» **Task directions**
The lines from the start of the data through the line with "Zr 7.452 0 10.803" are to be returned verbatim; all later lines are to be omitted.

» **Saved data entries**

<<<<

Relaxed surfaces of Zr5Sb3C (P63/mcm)

Miller indices refer to the conventional cell with roughly a = 8.4 Å, c = 5.8 Å. A slab's termination, or an adsorbate's site, needn't be the most stable one. Unless it was free, the lattice is the bulk crystal's, which may come from another functional.

A (10-10) slab (4 C, 12 Sb and 20 Zr atoms), relaxed in r2SCAN:
36
Lattice="5.8709 0 0 0 8.4057 0 0 0 28.1647" pbc="T T F"
Sb 1.468 2.492 7.385
Sb 4.403 5.914 7.385
Zr 0 0 8.061
Zr 2.935 0 8.061
Zr 4.403 3.322 8.876
Zr 1.468 5.084 8.876
Sb 4.403 0.817 10.427
Zr 1.468 2.332 10.435
C 0 4.203 10.435
C 2.935 4.203 10.435
Zr 4.403 6.074 10.435
Sb 1.468 7.589 10.427
Zr 4.403 3.278 12.062
Zr 1.468 5.128 12.062
Zr 0 0 12.861
Zr 2.935 0 12.861
Sb 1.468 2.503 13.381
Sb 4.403 5.902 13.381
Sb 4.403 1.7 14.784
Sb 1.468 6.706 14.784
Zr 0 4.203 15.303
Zr 2.935 4.203 15.303
Zr 1.468 0.925 16.102
Zr 4.403 7.48 16.102
C 0 0 17.73
C 2.935 0 17.73
Zr 4.403 1.871 17.73
Sb 1.468 3.386 17.738
Sb 4.403 5.019 17.738
Zr 1.468 6.535 17.73
Zr 1.468 0.881 19.289
Zr 4.403 7.525 19.289
Zr 0 4.203 20.104
Zr 2.935 4.203 20.104
Sb 4.403 1.711 20.78
Sb 1.468 6.695 20.78

A (11-22) slab (10 C, 30 Sb and 50 Zr atoms), relaxed in r2SCAN:
90
Lattice="10.253 0 0 0 14.5591 0 0 0 26.1109" pbc="T T F"
Sb 6.959 0 7.47
Sb 5.928 4.327 7.631
Sb 5.928 10.232 7.631
Sb 0.251 4.275 7.936
Sb 0.251 10.284 7.936
Zr 1.924 1.632 8.06
Zr 1.924 12.927 8.06
Zr 8.201 2.544 8.173
Zr 8.201 12.015 8.173
C 3.36 0 8.273
Zr 3.148 4.686 8.25
Zr 3.148 9.873 8.25
Zr 6.365 7.28 8.424
Zr 0.429 7.28 8.579
C 8.411 7.28 8.634
Sb 9.87 0 8.754
Zr 4.958 1.575 9.039
Zr 4.958 12.984 9.039
Sb 3.357 7.28 9.484
Zr 8.659 5.619 10.106
Zr 8.659 8.94 10.106
Zr 10.162 2.448 10.525
Sb 2.819 2.954 10.493
Sb 2.819 11.605 10.493
Zr 10.162 12.111 10.525
Zr 5.031 4.888 10.569
Zr 5.031 9.671 10.569
Zr 2.689 0 10.722
C 5.024 0 10.705
C 10.238 7.28 10.727
Zr 7.452 0 10.803
Sb 7.233 2.947 10.824
Sb 7.233 11.612 10.824
Zr 1.602 5.689 11.387
Sb 6.515 7.28 11.411
Zr 1.602 8.87 11.387
Sb 0.042 0 12.212
Zr 5.138 1.626 12.433
Zr 5.138 12.933 12.433
Sb 9.625 4.349 12.8
Sb 9.625 10.21 12.8
Zr 9.475 7.28 12.947
C 6.723 0 13.055
Zr 1.597 2.407 13.055
Zr 6.723 4.811 13.055
C 1.597 7.28 13.055
Zr 6.723 9.748 13.055
Zr 1.597 12.152 13.055
Zr 3.972 7.28 13.164
Sb 3.822 4.349 13.311
Sb 3.822 10.21 13.311
Zr 8.309 1.626 13.678
Zr 8.309 12.933 13.678
Sb 3.152 0 13.899
Zr 1.592 5.689 14.723
Sb 6.931 7.28 14.7
Zr 1.592 8.87 14.723
Zr 5.994 0 15.308
Sb 6.213 2.947 15.286
Sb 6.213 11.612 15.286
Zr 0.505 0 15.389
C 8.423 0 15.406
C 3.208 7.28 15.384
Zr 8.415 4.888 15.542
Zr 8.415 9.671 15.542
Zr 3.285 2.448 15.586
Sb 0.375 2.954 15.618
Sb 0.375 11.605 15.618
Zr 3.285 12.111 15.586
Zr 4.788 5.619 16.005
Zr 4.788 8.94 16.005
Sb 10.089 7.28 16.627
Zr 8.488 1.575 17.072
Zr 8.488 12.984 17.072
Sb 3.576 0 17.356
Zr 2.765 7.28 17.532
C 5.036 7.28 17.476
Zr 7.082 7.28 17.687
C 10.087 0 17.838
Zr 5.245 2.544 17.938
Zr 0.046 4.686 17.861
Zr 0.046 9.873 17.861
Zr 5.245 12.015 17.938
Zr 1.269 1.632 18.051
Zr 1.269 12.927 18.051
Sb 2.943 4.275 18.174
Sb 2.943 10.284 18.174
Sb 7.519 4.327 18.48
Sb 7.519 10.232 18.48
Sb 6.488 0 18.641

A (11-20) slab (6 C, 18 Sb and 30 Zr atoms), relaxed in r2SCAN:
54
Lattice="5.8709 0 0 0 14.5591 0 0 0 27.1083" pbc="T T F"
Sb 4.403 2.883 7.563
Sb 4.403 11.676 7.563
Zr 4.403 0 7.794
Zr 1.468 1.591 8.541
Sb 4.403 7.28 8.461
Zr 1.468 12.968 8.541
Zr 2.952 4.814 9.316
Zr 5.854 4.814 9.316
Zr 2.952 9.746 9.316
Zr 5.854 9.746 9.316
C 0.008 0 9.401
C 2.927 0 9.401
Sb 1.468 7.28 10.034
Zr 4.403 1.661 10.35
Zr 4.403 12.898 10.35
Sb 1.468 2.968 11.046
Sb 1.468 11.591 11.046
Zr 1.468 0 11.291
Zr 4.403 7.28 11.67
Sb 4.403 4.367 11.848
Sb 4.403 10.192 11.848
Zr 1.468 5.699 12.614
Zr 1.468 8.86 12.614
Sb 4.403 0 12.729
Zr 0 2.429 13.554
Zr 2.935 2.429 13.554
C 0 7.28 13.554
C 2.935 7.28 13.554
Zr 0 12.13 13.554
Zr 2.935 12.13 13.554
Sb 1.468 0 14.379
Zr 4.403 5.699 14.494
Zr 4.403 8.86 14.494
Sb 1.468 4.367 15.26
Sb 1.468 10.192 15.26
Zr 1.468 7.28 15.438
Zr 4.403 0 15.817
Sb 4.403 2.968 16.062
Sb 4.403 11.591 16.062
Zr 1.468 1.661 16.758
Zr 1.468 12.898 16.758
Sb 4.403 7.28 17.074
C 2.943 0 17.707
C 5.863 0 17.707
Zr 0.017 4.814 17.792
Zr 2.919 4.814 17.792
Zr 0.017 9.746 17.792
Zr 2.919 9.746 17.792
Zr 4.403 1.591 18.568
Sb 1.468 7.28 18.647
Zr 4.403 12.968 18.568
Zr 1.468 0 19.314
Sb 1.468 2.883 19.545
Sb 1.468 11.676 19.545

A (31-40) slab (12 C, 36 Sb and 60 Zr atoms), relaxed in r2SCAN:
108
Lattice="5.8709 0 0 0 30.3072 0 0 0 29.9917" pbc="T T F"
Sb 4.403 26.913 7.42
Zr 4.403 24.164 8.402
Sb 1.468 1.484 8.59
Zr 1.468 25.876 8.711
Zr 0.015 29.21 8.652
Zr 2.92 29.21 8.652
Sb 4.403 21.307 8.953
Sb 4.403 4.775 9.444
Zr 1.468 22.823 9.53
C 0.005 24.577 9.964
C 2.93 24.577 9.964
Zr 4.403 1.904 10.258
Zr 4.403 26.423 10.447
Zr 1.468 3.619 10.688
Zr 2.94 6.999 10.745
Zr 5.866 6.999 10.745
Sb 1.468 9.565 10.71
Sb 1.468 27.854 10.779
Sb 4.403 17.241 11.081
Zr 2.949 19.873 11.147
Zr 5.857 19.873 11.147
Sb 4.403 29.416 11.144
Zr 4.403 23.23 11.307
Zr 1.468 0.565 11.508
Sb 4.403 12.785 11.531
Zr 1.468 25.055 11.78
C 0.002 2.369 11.974
C 2.933 2.369 11.974
Sb 1.468 22.129 12.306
Zr 4.403 4.184 12.44
Zr 4.403 9.989 12.375
Sb 1.468 17.663 12.482
Zr 2.954 15.104 12.636
Zr 5.852 15.104 12.636
Sb 1.468 5.643 12.835
Zr 1.468 11.714 12.764
Sb 4.403 25.448 13.197
Zr 4.403 1.06 13.327
Sb 4.403 7.211 13.257
Zr 2.938 27.998 13.315
Zr 5.869 27.998 13.315
Sb 4.403 20.983 13.452
Zr 1.468 8.681 13.641
Zr 1.468 2.855 13.781
C 0 10.479 14.096
C 2.936 10.479 14.096
Zr 4.403 18.122 14.098
Sb 1.468 30.292 14.404
Zr 4.403 12.289 14.544
Zr 1.468 19.923 14.517
Zr 0 23.312 14.589
Zr 2.935 23.312 14.589
Sb 1.468 13.783 14.815
Sb 1.468 25.872 14.768
Sb 4.403 3.27 15.223
Sb 4.403 15.359 15.176
Zr 0 5.83 15.402
Zr 2.936 5.83 15.402
Zr 1.468 16.853 15.448
Zr 4.403 9.219 15.475
Sb 4.403 29.156 15.588
Zr 1.468 11.02 15.894
C 0 18.663 15.896
C 2.935 18.663 15.896
Zr 4.403 26.286 16.211
Zr 4.403 20.461 16.351
Sb 1.468 8.159 16.54
Zr 0.002 1.144 16.676
Zr 2.933 1.144 16.676
Sb 1.468 21.93 16.735
Zr 1.468 28.081 16.664
Sb 1.468 3.694 16.794
Zr 4.403 17.428 17.228
Sb 4.403 23.498 17.157
Zr 0.019 14.038 17.356
Zr 2.917 14.038 17.356
Sb 4.403 11.478 17.51
Zr 1.468 19.153 17.617
Zr 1.468 24.958 17.552
Sb 4.403 7.012 17.685
C 2.938 26.773 18.018
C 5.868 26.773 18.018
Zr 4.403 4.086 18.212
Sb 1.468 16.357 18.46
Zr 4.403 28.576 18.483
Zr 1.468 5.912 18.685
Zr 0.014 9.269 18.845
Zr 2.922 9.269 18.845
Sb 1.468 30.033 18.847
Sb 1.468 11.901 18.911
Sb 4.403 1.288 19.213
Zr 0.005 22.143 19.247
Zr 2.931 22.143 19.247
Sb 4.403 19.576 19.282
Zr 4.403 25.523 19.303
Zr 1.468 2.718 19.545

>>>>

» **Result of the exercise**
Relaxed surfaces of Zr5Sb3C (P63/mcm)

Miller indices refer to the conventional cell with roughly a = 8.4 Å, c = 5.8 Å. A slab's termination, or an adsorbate's site, needn't be the most stable one. Unless it was free, the lattice is the bulk crystal's, which may come from another functional.

A (10-10) slab (4 C, 12 Sb and 20 Zr atoms), relaxed in r2SCAN:
36
Lattice="5.8709 0 0 0 8.4057 0 0 0 28.1647" pbc="T T F"
Sb 1.468 2.492 7.385
Sb 4.403 5.914 7.385
Zr 0 0 8.061
Zr 2.935 0 8.061
Zr 4.403 3.322 8.876
Zr 1.468 5.084 8.876
Sb 4.403 0.817 10.427
Zr 1.468 2.332 10.435
C 0 4.203 10.435
C 2.935 4.203 10.435
Zr 4.403 6.074 10.435
Sb 1.468 7.589 10.427
Zr 4.403 3.278 12.062
Zr 1.468 5.128 12.062
Zr 0 0 12.861
Zr 2.935 0 12.861
Sb 1.468 2.503 13.381
Sb 4.403 5.902 13.381
Sb 4.403 1.7 14.784
Sb 1.468 6.706 14.784
Zr 0 4.203 15.303
Zr 2.935 4.203 15.303
Zr 1.468 0.925 16.102
Zr 4.403 7.48 16.102
C 0 0 17.73
C 2.935 0 17.73
Zr 4.403 1.871 17.73
Sb 1.468 3.386 17.738
Sb 4.403 5.019 17.738
Zr 1.468 6.535 17.73
Zr 1.468 0.881 19.289
Zr 4.403 7.525 19.289
Zr 0 4.203 20.104
Zr 2.935 4.203 20.104
Sb 4.403 1.711 20.78
Sb 1.468 6.695 20.78

A (11-22) slab (10 C, 30 Sb and 50 Zr atoms), relaxed in r2SCAN:
90
Lattice="10.253 0 0 0 14.5591 0 0 0 26.1109" pbc="T T F"
Sb 6.959 0 7.47
Sb 5.928 4.327 7.631
Sb 5.928 10.232 7.631
Sb 0.251 4.275 7.936
Sb 0.251 10.284 7.936
Zr 1.924 1.632 8.06
Zr 1.924 12.927 8.06
Zr 8.201 2.544 8.173
Zr 8.201 12.015 8.173
C 3.36 0 8.273
Zr 3.148 4.686 8.25
Zr 3.148 9.873 8.25
Zr 6.365 7.28 8.424
Zr 0.429 7.28 8.579
C 8.411 7.28 8.634
Sb 9.87 0 8.754
Zr 4.958 1.575 9.039
Zr 4.958 12.984 9.039
Sb 3.357 7.28 9.484
Zr 8.659 5.619 10.106
Zr 8.659 8.94 10.106
Zr 10.162 2.448 10.525
Sb 2.819 2.954 10.493
Sb 2.819 11.605 10.493
Zr 10.162 12.111 10.525
Zr 5.031 4.888 10.569
Zr 5.031 9.671 10.569
Zr 2.689 0 10.722
C 5.024 0 10.705
C 10.238 7.28 10.727
Zr 7.452 0 10.803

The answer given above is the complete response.